> [What the exercise asks] For the entries below, repeat exactly each line starting with the one that contains "A: The IP is 6.21 eV." and going on through the one that contains "Answer: IP 6.12 eV", and no others.
%%
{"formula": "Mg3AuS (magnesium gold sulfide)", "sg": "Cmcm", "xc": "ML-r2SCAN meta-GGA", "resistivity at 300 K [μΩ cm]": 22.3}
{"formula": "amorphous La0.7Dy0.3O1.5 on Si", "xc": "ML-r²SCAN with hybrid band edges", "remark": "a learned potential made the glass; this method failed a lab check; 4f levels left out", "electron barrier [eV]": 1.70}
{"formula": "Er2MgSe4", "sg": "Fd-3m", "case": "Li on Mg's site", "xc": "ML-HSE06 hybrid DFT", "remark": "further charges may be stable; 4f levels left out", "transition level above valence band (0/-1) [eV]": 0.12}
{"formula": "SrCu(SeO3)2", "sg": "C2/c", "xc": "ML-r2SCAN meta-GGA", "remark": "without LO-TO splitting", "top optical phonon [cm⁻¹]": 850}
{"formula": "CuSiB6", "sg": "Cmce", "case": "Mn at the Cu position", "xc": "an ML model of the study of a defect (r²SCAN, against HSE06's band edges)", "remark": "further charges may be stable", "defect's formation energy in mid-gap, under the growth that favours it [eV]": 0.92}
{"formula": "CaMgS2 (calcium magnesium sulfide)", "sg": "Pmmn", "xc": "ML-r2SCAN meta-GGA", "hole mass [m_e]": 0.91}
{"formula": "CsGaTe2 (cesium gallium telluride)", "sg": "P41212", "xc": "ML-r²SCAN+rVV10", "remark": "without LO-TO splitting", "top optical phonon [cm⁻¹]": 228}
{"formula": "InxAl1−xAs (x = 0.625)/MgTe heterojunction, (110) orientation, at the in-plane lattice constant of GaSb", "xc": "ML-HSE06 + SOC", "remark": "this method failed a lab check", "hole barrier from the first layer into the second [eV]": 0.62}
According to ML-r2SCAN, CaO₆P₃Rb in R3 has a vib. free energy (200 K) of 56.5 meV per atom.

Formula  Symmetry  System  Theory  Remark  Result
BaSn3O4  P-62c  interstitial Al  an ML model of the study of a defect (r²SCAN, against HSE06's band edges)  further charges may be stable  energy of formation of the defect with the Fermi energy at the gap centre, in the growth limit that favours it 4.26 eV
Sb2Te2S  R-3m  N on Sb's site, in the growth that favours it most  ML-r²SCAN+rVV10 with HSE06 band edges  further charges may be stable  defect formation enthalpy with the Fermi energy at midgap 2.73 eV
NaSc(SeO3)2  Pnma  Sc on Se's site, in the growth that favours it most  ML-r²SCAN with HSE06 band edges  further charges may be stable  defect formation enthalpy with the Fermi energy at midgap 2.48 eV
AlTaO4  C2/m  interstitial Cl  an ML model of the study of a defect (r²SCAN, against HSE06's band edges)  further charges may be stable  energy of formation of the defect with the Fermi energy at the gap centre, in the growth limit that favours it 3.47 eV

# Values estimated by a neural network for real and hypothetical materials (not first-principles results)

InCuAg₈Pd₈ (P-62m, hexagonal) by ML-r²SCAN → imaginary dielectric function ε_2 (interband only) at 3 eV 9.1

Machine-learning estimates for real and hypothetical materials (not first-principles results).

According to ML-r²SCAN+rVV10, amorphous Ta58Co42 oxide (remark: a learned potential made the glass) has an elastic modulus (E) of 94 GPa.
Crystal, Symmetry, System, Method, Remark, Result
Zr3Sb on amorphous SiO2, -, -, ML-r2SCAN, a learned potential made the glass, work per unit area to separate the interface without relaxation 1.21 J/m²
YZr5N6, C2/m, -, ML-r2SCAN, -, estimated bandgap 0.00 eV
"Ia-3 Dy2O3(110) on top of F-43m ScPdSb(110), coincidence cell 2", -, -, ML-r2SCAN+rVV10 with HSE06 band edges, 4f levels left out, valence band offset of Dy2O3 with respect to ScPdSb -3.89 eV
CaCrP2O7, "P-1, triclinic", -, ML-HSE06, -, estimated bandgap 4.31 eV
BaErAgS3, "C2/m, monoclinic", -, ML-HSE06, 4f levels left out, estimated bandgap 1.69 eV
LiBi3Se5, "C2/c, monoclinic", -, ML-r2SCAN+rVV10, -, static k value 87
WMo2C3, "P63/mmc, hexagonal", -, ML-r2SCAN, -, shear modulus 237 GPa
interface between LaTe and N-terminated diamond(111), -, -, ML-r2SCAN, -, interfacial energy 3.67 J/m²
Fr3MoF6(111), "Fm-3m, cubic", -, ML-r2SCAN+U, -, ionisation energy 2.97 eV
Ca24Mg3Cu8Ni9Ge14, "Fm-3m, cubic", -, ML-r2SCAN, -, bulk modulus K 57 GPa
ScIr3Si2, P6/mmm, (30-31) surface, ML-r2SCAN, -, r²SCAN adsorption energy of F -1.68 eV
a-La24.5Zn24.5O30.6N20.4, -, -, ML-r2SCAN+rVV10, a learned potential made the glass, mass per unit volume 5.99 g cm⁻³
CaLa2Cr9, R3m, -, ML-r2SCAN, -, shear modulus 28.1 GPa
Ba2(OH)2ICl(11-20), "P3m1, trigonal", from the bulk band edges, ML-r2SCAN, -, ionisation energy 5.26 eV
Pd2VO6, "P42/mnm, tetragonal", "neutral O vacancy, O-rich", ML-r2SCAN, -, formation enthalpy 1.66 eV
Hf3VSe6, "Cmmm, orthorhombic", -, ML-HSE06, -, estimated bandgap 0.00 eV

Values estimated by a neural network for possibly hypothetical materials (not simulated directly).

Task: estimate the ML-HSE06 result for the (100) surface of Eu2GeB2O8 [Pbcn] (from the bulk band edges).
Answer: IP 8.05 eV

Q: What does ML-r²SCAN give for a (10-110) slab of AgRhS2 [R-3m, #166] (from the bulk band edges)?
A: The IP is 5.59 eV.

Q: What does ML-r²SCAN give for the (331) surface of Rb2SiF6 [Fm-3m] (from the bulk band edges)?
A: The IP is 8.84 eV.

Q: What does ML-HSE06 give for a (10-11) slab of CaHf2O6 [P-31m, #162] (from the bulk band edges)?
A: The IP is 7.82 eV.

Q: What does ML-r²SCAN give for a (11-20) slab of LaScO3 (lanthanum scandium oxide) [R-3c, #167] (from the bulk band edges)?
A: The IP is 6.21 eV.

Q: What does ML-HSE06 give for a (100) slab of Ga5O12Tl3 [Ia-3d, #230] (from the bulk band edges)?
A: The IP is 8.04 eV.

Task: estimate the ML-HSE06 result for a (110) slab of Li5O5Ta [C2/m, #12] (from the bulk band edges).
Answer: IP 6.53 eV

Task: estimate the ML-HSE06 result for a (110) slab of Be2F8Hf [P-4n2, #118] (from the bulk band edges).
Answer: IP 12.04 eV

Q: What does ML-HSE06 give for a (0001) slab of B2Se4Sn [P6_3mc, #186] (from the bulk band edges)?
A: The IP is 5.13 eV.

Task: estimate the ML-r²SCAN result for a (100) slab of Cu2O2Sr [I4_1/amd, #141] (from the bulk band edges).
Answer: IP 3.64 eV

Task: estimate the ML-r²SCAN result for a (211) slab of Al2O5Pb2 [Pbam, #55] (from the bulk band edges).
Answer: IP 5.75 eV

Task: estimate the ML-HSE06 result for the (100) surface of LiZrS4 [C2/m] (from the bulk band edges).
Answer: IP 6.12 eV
%%
%%
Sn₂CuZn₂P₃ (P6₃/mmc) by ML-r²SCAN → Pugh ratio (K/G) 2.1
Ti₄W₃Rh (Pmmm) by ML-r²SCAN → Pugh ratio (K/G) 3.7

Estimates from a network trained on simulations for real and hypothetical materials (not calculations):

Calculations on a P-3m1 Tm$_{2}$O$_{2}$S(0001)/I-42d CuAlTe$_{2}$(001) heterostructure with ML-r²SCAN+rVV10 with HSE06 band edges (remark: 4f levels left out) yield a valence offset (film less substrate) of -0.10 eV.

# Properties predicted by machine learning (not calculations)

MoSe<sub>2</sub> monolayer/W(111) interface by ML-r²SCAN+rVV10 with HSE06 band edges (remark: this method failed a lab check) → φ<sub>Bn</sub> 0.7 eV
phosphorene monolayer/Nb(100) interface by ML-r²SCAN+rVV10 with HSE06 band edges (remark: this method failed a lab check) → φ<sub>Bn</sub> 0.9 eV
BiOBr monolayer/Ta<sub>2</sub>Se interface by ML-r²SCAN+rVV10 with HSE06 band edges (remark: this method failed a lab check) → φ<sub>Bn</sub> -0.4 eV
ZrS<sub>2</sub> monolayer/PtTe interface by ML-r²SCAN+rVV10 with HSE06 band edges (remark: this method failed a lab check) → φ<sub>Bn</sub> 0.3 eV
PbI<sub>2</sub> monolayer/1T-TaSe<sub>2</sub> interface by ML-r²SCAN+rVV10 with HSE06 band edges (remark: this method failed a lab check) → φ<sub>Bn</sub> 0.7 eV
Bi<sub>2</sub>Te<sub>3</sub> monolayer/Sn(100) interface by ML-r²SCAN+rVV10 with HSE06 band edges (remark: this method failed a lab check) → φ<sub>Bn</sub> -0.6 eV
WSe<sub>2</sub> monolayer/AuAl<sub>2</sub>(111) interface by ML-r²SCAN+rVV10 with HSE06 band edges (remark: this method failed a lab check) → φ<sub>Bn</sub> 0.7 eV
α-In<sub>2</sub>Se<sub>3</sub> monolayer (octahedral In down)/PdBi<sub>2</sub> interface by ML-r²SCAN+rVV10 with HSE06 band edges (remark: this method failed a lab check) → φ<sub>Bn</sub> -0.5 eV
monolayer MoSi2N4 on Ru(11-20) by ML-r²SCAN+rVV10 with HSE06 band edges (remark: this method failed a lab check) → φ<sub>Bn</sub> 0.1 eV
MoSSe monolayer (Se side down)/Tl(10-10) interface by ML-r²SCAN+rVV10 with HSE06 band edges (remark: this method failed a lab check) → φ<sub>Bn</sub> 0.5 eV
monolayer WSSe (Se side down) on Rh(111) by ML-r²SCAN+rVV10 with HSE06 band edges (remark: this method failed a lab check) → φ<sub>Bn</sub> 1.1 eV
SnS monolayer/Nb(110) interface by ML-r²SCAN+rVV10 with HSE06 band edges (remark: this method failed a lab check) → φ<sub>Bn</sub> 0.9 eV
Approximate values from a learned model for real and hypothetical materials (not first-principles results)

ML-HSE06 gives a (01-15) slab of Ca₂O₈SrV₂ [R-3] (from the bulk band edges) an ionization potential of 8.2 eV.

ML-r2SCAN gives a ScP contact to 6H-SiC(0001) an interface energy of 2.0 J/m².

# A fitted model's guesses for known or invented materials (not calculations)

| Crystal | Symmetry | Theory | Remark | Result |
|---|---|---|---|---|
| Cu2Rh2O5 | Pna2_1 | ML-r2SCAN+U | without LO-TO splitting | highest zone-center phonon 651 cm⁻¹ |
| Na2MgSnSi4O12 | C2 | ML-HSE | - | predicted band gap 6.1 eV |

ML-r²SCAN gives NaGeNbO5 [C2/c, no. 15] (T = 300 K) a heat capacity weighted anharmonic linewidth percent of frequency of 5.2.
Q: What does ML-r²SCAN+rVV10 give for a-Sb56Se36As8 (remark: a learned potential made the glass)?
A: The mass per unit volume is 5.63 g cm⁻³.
%%
%%
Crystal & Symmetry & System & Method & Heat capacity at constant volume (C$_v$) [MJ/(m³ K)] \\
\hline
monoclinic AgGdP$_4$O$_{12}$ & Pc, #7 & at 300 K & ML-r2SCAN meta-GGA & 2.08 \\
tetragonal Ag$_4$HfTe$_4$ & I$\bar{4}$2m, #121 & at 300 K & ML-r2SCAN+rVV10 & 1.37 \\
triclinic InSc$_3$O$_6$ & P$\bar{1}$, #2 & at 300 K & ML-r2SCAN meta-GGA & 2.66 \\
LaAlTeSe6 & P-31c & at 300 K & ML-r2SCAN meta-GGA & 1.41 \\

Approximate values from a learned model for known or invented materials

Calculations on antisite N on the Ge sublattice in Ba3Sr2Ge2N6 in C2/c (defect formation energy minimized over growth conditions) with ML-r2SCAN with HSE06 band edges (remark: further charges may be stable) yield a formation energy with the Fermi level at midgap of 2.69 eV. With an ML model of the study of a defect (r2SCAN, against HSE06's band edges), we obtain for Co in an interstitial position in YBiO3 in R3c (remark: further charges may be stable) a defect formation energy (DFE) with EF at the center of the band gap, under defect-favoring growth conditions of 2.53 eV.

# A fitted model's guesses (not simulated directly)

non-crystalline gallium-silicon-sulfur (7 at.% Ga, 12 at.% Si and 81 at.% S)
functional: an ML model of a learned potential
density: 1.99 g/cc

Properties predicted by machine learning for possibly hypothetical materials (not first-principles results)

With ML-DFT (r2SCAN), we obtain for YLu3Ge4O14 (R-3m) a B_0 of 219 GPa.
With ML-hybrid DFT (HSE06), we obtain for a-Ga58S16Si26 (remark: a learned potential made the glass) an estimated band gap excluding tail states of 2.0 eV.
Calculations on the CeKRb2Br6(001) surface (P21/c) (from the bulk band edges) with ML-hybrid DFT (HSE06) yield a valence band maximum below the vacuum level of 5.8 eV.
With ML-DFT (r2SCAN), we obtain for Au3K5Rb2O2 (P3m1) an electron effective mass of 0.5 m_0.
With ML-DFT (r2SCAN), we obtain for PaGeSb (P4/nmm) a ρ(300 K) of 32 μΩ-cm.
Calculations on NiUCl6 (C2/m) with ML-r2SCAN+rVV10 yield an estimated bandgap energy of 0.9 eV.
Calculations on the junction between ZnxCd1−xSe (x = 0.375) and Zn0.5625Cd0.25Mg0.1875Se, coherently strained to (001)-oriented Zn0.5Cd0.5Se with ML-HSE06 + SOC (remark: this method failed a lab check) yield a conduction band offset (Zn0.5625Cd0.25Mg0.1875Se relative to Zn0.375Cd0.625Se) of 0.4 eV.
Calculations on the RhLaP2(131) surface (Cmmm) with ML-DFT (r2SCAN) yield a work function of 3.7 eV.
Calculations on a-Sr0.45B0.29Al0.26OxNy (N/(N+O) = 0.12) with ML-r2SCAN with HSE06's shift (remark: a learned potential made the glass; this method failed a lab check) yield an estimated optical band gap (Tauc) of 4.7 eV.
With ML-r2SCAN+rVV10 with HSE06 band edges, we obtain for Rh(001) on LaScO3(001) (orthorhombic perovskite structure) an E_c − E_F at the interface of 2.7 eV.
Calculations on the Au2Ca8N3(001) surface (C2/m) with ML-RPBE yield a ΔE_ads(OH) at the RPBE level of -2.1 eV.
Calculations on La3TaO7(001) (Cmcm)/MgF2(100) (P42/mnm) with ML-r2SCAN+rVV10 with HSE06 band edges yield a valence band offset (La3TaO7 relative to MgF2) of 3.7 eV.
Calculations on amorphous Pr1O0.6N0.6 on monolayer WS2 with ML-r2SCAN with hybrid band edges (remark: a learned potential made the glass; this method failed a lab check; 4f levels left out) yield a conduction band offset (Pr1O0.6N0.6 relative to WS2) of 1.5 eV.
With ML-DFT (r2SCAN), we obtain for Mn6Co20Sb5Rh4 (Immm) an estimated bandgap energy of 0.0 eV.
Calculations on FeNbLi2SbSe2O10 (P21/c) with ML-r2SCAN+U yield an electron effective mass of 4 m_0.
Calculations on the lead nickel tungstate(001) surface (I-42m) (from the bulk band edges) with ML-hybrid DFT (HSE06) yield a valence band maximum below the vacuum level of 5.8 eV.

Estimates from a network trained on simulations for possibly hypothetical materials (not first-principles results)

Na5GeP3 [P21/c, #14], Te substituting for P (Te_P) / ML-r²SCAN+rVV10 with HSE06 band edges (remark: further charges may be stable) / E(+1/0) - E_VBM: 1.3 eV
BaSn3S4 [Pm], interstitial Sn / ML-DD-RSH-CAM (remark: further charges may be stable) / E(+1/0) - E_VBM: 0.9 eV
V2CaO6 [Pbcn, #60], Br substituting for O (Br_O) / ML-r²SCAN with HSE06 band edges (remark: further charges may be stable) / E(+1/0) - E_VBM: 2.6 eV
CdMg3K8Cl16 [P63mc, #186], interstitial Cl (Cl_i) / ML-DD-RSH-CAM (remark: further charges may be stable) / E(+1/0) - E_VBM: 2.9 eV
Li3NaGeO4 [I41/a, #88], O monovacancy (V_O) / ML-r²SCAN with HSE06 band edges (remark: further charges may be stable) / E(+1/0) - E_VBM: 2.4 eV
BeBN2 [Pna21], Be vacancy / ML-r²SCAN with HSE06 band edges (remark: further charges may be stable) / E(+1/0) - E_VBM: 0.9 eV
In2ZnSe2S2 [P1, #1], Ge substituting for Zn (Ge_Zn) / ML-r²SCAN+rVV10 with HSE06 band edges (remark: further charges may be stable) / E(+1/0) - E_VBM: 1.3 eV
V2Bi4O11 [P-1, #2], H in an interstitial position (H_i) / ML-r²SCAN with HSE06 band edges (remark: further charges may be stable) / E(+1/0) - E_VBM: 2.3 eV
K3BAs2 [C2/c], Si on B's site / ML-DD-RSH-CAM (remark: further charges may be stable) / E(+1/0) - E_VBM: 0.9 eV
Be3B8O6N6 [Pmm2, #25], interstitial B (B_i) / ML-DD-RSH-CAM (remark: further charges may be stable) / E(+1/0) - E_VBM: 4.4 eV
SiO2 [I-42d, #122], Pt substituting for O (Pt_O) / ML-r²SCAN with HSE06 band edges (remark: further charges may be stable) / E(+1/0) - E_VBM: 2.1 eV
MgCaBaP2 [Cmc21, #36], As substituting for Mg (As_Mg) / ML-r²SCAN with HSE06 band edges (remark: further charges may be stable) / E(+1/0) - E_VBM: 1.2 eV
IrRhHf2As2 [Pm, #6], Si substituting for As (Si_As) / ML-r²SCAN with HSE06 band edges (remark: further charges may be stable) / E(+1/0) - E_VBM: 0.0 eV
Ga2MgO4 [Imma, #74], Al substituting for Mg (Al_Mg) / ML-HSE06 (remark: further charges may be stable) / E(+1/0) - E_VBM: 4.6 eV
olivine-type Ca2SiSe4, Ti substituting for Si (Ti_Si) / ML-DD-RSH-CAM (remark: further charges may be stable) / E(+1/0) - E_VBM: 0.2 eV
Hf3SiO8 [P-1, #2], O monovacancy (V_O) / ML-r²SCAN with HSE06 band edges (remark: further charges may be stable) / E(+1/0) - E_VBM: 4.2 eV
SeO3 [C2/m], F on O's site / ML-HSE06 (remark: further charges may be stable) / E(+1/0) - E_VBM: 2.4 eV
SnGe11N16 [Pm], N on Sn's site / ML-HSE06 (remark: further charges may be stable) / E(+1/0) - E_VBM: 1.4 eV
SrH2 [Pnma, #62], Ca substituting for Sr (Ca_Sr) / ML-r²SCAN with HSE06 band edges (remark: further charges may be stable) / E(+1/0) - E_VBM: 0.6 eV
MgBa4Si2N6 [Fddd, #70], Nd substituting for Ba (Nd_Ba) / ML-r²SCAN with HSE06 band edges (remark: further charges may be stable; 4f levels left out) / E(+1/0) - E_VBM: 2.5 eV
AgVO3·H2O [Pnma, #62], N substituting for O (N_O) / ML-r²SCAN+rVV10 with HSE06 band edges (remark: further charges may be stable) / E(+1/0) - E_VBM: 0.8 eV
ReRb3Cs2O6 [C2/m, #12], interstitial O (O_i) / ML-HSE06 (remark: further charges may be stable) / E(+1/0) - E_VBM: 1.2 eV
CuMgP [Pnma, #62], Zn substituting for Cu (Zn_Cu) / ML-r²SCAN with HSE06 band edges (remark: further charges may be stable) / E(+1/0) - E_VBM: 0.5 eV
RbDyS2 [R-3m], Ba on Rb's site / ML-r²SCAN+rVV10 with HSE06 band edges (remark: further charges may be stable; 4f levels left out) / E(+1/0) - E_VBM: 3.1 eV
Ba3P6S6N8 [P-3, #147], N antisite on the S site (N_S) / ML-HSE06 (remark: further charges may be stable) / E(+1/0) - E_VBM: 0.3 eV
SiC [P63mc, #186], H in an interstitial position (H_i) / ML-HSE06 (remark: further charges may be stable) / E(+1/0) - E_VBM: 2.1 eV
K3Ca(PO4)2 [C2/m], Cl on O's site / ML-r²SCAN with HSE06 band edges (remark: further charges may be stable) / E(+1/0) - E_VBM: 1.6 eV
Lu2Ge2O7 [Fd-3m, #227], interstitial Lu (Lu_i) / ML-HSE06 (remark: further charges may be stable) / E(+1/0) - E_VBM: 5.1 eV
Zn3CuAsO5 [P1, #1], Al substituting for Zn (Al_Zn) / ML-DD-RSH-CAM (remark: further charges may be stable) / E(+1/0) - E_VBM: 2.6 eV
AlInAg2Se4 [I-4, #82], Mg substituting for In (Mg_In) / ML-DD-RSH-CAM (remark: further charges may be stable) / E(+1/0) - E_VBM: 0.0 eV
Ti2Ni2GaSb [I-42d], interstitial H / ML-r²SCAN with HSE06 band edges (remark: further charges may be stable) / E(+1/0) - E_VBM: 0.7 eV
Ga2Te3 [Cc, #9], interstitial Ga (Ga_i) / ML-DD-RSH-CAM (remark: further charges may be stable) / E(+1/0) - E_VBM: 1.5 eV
%%
> [Solution for this task]
A: The IP is 6.21 eV.

Q: What does ML-HSE06 give for a (100) slab of Ga5O12Tl3 [Ia-3d, #230] (from the bulk band edges)?
A: The IP is 8.04 eV.

Task: estimate the ML-HSE06 result for a (110) slab of Li5O5Ta [C2/m, #12] (from the bulk band edges).
Answer: IP 6.53 eV

Task: estimate the ML-HSE06 result for a (110) slab of Be2F8Hf [P-4n2, #118] (from the bulk band edges).
Answer: IP 12.04 eV

Q: What does ML-HSE06 give for a (0001) slab of B2Se4Sn [P6_3mc, #186] (from the bulk band edges)?
A: The IP is 5.13 eV.

Task: estimate the ML-r²SCAN result for a (100) slab of Cu2O2Sr [I4_1/amd, #141] (from the bulk band edges).
Answer: IP 3.64 eV

Task: estimate the ML-r²SCAN result for a (211) slab of Al2O5Pb2 [Pbam, #55] (from the bulk band edges).
Answer: IP 5.75 eV

Task: estimate the ML-HSE06 result for the (100) surface of LiZrS4 [C2/m] (from the bulk band edges).
Answer: IP 6.12 eV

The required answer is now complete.